WORK TO BE COMPLETED: Reprint every line of the data, keeping each character intact.

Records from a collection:
*** Begin section ***

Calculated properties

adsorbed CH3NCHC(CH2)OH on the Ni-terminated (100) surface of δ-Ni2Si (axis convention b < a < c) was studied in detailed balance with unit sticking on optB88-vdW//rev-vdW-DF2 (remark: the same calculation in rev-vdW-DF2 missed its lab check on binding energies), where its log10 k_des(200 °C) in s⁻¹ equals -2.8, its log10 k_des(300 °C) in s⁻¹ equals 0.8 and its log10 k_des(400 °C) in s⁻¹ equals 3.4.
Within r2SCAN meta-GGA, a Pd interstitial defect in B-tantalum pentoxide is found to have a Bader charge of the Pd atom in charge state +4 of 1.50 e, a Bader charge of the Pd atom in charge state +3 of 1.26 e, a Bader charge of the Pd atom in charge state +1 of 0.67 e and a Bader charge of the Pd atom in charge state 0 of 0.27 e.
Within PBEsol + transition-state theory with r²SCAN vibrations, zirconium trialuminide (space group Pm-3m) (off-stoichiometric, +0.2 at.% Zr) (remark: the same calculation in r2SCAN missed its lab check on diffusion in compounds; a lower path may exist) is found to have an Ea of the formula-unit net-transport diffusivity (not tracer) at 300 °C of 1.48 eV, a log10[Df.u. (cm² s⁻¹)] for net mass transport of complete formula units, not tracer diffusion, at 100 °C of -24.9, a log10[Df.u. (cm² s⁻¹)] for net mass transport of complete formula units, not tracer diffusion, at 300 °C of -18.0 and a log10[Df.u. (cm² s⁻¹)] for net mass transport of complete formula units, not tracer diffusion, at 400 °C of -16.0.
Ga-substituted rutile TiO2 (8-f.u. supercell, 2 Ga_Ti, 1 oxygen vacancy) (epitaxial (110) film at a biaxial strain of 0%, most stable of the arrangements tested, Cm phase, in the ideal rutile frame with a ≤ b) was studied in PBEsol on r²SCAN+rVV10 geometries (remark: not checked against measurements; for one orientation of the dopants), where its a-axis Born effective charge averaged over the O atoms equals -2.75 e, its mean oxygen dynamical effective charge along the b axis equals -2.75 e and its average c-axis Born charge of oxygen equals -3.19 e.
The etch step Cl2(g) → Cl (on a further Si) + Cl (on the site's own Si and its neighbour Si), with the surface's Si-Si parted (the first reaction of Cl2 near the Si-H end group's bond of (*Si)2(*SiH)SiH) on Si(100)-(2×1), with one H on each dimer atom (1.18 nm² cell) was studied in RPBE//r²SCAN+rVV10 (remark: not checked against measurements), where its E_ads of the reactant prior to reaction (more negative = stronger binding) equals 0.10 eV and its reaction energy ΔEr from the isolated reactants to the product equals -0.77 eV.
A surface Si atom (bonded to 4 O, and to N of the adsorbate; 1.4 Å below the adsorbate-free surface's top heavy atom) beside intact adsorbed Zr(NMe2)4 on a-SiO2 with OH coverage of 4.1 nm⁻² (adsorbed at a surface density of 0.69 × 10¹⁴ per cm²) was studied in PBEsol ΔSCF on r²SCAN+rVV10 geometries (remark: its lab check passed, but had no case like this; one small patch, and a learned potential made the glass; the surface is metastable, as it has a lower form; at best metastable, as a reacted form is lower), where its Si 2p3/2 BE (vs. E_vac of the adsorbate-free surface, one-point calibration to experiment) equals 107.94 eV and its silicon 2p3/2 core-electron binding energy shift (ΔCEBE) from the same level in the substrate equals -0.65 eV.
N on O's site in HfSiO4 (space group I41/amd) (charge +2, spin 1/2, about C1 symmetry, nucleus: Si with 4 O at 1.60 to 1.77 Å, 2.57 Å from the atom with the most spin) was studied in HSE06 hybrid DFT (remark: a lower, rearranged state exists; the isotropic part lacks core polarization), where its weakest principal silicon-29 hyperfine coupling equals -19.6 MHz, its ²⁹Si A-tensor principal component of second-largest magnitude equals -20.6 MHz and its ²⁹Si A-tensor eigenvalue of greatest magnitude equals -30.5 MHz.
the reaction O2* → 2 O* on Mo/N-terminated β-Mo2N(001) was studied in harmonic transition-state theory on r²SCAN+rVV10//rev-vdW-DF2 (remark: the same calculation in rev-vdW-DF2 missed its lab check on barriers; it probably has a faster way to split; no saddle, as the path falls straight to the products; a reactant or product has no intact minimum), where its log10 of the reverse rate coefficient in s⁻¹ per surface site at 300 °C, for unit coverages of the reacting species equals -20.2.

*** End section ***

FINISHED EXERCISE:
Calculated properties

adsorbed CH3NCHC(CH2)OH on the Ni-terminated (100) surface of δ-Ni2Si (axis convention b < a < c) was studied in detailed balance with unit sticking on optB88-vdW//rev-vdW-DF2 (remark: the same calculation in rev-vdW-DF2 missed its lab check on binding energies), where its log10 k_des(200 °C) in s⁻¹ equals -2.8, its log10 k_des(300 °C) in s⁻¹ equals 0.8 and its log10 k_des(400 °C) in s⁻¹ equals 3.4.
Within r2SCAN meta-GGA, a Pd interstitial defect in B-tantalum pentoxide is found to have a Bader charge of the Pd atom in charge state +4 of 1.50 e, a Bader charge of the Pd atom in charge state +3 of 1.26 e, a Bader charge of the Pd atom in charge state +1 of 0.67 e and a Bader charge of the Pd atom in charge state 0 of 0.27 e.
Within PBEsol + transition-state theory with r²SCAN vibrations, zirconium trialuminide (space group Pm-3m) (off-stoichiometric, +0.2 at.% Zr) (remark: the same calculation in r2SCAN missed its lab check on diffusion in compounds; a lower path may exist) is found to have an Ea of the formula-unit net-transport diffusivity (not tracer) at 300 °C of 1.48 eV, a log10[Df.u. (cm² s⁻¹)] for net mass transport of complete formula units, not tracer diffusion, at 100 °C of -24.9, a log10[Df.u. (cm² s⁻¹)] for net mass transport of complete formula units, not tracer diffusion, at 300 °C of -18.0 and a log10[Df.u. (cm² s⁻¹)] for net mass transport of complete formula units, not tracer diffusion, at 400 °C of -16.0.
Ga-substituted rutile TiO2 (8-f.u. supercell, 2 Ga_Ti, 1 oxygen vacancy) (epitaxial (110) film at a biaxial strain of 0%, most stable of the arrangements tested, Cm phase, in the ideal rutile frame with a ≤ b) was studied in PBEsol on r²SCAN+rVV10 geometries (remark: not checked against measurements; for one orientation of the dopants), where its a-axis Born effective charge averaged over the O atoms equals -2.75 e, its mean oxygen dynamical effective charge along the b axis equals -2.75 e and its average c-axis Born charge of oxygen equals -3.19 e.
The etch step Cl2(g) → Cl (on a further Si) + Cl (on the site's own Si and its neighbour Si), with the surface's Si-Si parted (the first reaction of Cl2 near the Si-H end group's bond of (*Si)2(*SiH)SiH) on Si(100)-(2×1), with one H on each dimer atom (1.18 nm² cell) was studied in RPBE//r²SCAN+rVV10 (remark: not checked against measurements), where its E_ads of the reactant prior to reaction (more negative = stronger binding) equals 0.10 eV and its reaction energy ΔEr from the isolated reactants to the product equals -0.77 eV.
A surface Si atom (bonded to 4 O, and to N of the adsorbate; 1.4 Å below the adsorbate-free surface's top heavy atom) beside intact adsorbed Zr(NMe2)4 on a-SiO2 with OH coverage of 4.1 nm⁻² (adsorbed at a surface density of 0.69 × 10¹⁴ per cm²) was studied in PBEsol ΔSCF on r²SCAN+rVV10 geometries (remark: its lab check passed, but had no case like this; one small patch, and a learned potential made the glass; the surface is metastable, as it has a lower form; at best metastable, as a reacted form is lower), where its Si 2p3/2 BE (vs. E_vac of the adsorbate-free surface, one-point calibration to experiment) equals 107.94 eV and its silicon 2p3/2 core-electron binding energy shift (ΔCEBE) from the same level in the substrate equals -0.65 eV.
N on O's site in HfSiO4 (space group I41/amd) (charge +2, spin 1/2, about C1 symmetry, nucleus: Si with 4 O at 1.60 to 1.77 Å, 2.57 Å from the atom with the most spin) was studied in HSE06 hybrid DFT (remark: a lower, rearranged state exists; the isotropic part lacks core polarization), where its weakest principal silicon-29 hyperfine coupling equals -19.6 MHz, its ²⁹Si A-tensor principal component of second-largest magnitude equals -20.6 MHz and its ²⁹Si A-tensor eigenvalue of greatest magnitude equals -30.5 MHz.
the reaction O2* → 2 O* on Mo/N-terminated β-Mo2N(001) was studied in harmonic transition-state theory on r²SCAN+rVV10//rev-vdW-DF2 (remark: the same calculation in rev-vdW-DF2 missed its lab check on barriers; it probably has a faster way to split; no saddle, as the path falls straight to the products; a reactant or product has no intact minimum), where its log10 of the reverse rate coefficient in s⁻¹ per surface site at 300 °C, for unit coverages of the reacting species equals -20.2.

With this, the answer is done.